- _WHAT IS REQUIRED_
Among the records that follow, find the line with "atom] | experiment |" and the line with "r²SCAN+rVV10 | -0.69 | - |". Set down those lines and all lines between them exactly, without adding anything.

- _INPUT DATA_
------

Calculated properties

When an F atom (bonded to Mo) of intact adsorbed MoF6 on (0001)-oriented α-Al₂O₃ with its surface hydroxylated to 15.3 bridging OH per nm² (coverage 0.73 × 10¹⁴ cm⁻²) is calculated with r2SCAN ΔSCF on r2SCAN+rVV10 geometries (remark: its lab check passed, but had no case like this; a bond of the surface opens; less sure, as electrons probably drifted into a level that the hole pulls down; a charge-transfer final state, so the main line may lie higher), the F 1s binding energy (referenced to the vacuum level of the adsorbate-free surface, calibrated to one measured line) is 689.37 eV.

------

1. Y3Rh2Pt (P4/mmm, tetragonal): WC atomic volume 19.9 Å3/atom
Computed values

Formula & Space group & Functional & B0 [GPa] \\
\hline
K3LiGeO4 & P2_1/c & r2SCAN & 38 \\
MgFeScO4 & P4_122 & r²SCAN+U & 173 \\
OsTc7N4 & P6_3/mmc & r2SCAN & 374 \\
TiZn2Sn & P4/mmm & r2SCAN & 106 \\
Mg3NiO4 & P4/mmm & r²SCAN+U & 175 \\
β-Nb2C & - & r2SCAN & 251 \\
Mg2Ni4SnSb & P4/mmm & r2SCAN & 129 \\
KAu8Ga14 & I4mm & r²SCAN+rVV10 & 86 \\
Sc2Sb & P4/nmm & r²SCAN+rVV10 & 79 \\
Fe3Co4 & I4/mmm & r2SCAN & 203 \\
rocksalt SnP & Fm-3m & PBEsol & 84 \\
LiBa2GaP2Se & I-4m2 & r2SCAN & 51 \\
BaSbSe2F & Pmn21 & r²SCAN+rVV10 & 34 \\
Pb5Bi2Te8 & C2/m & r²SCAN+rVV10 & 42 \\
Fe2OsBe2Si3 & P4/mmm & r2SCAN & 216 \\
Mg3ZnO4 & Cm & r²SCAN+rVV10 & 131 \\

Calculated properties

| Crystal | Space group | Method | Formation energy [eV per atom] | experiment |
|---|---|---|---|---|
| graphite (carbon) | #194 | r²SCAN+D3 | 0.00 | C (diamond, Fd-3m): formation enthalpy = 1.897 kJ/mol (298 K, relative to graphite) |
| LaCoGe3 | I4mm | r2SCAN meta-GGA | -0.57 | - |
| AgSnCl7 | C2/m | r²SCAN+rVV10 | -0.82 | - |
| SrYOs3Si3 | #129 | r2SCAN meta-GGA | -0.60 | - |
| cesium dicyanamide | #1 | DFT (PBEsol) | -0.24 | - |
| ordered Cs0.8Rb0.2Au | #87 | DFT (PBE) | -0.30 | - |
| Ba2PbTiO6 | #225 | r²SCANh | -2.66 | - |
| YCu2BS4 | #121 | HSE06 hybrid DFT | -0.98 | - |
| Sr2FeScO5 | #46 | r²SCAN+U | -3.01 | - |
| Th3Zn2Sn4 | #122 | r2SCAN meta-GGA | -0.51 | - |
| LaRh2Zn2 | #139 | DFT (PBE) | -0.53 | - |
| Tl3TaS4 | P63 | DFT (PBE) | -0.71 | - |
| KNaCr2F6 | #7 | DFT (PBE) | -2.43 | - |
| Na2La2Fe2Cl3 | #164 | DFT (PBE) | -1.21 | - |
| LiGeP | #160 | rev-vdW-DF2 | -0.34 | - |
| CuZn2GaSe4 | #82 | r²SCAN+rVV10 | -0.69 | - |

------

- _SOLVED EXERCISE_
| Crystal | Space group | Method | Formation energy [eV per atom] | experiment |
|---|---|---|---|---|
| graphite (carbon) | #194 | r²SCAN+D3 | 0.00 | C (diamond, Fd-3m): formation enthalpy = 1.897 kJ/mol (298 K, relative to graphite) |
| LaCoGe3 | I4mm | r2SCAN meta-GGA | -0.57 | - |
| AgSnCl7 | C2/m | r²SCAN+rVV10 | -0.82 | - |
| SrYOs3Si3 | #129 | r2SCAN meta-GGA | -0.60 | - |
| cesium dicyanamide | #1 | DFT (PBEsol) | -0.24 | - |
| ordered Cs0.8Rb0.2Au | #87 | DFT (PBE) | -0.30 | - |
| Ba2PbTiO6 | #225 | r²SCANh | -2.66 | - |
| YCu2BS4 | #121 | HSE06 hybrid DFT | -0.98 | - |
| Sr2FeScO5 | #46 | r²SCAN+U | -3.01 | - |
| Th3Zn2Sn4 | #122 | r2SCAN meta-GGA | -0.51 | - |
| LaRh2Zn2 | #139 | DFT (PBE) | -0.53 | - |
| Tl3TaS4 | P63 | DFT (PBE) | -0.71 | - |
| KNaCr2F6 | #7 | DFT (PBE) | -2.43 | - |
| Na2La2Fe2Cl3 | #164 | DFT (PBE) | -1.21 | - |
| LiGeP | #160 | rev-vdW-DF2 | -0.34 | - |
| CuZn2GaSe4 | #82 | r²SCAN+rVV10 | -0.69 | - |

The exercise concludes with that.